TASK REQUIREMENTS:
Output each line of the material exactly as it stands.

INFORMATION PROVIDED:
*-*-*

| compound | system | functional | remark | mean initial-state O 1s binding-energy shift (relative to the same atoms without the defect) [eV] |
|---|---|---|---|---|
| amorphous InGaZnO4 of low density (5.53 g/cm³) | 11 O atoms (those within 4 Å of the defect) at an O vacancy (charge 0; the missing O was bonded to 1 In, 1 Ga and 1 Zn; nearest metals Zn at 1.4 Å, Ga at 1.7 Å, In at 1.9 Å, Zn at 2.8 Å and Zn at 3.4 Å) | r2SCAN meta-GGA | not checked against measurements; a learned potential made the glass | 0.04 |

*-*-*

EXERCISE RESPONSE:
| compound | system | functional | remark | mean initial-state O 1s binding-energy shift (relative to the same atoms without the defect) [eV] |
|---|---|---|---|---|
| amorphous InGaZnO4 of low density (5.53 g/cm³) | 11 O atoms (those within 4 Å of the defect) at an O vacancy (charge 0; the missing O was bonded to 1 In, 1 Ga and 1 Zn; nearest metals Zn at 1.4 Å, Ga at 1.7 Å, In at 1.9 Å, Zn at 2.8 Å and Zn at 3.4 Å) | r2SCAN meta-GGA | not checked against measurements; a learned potential made the glass | 0.04 |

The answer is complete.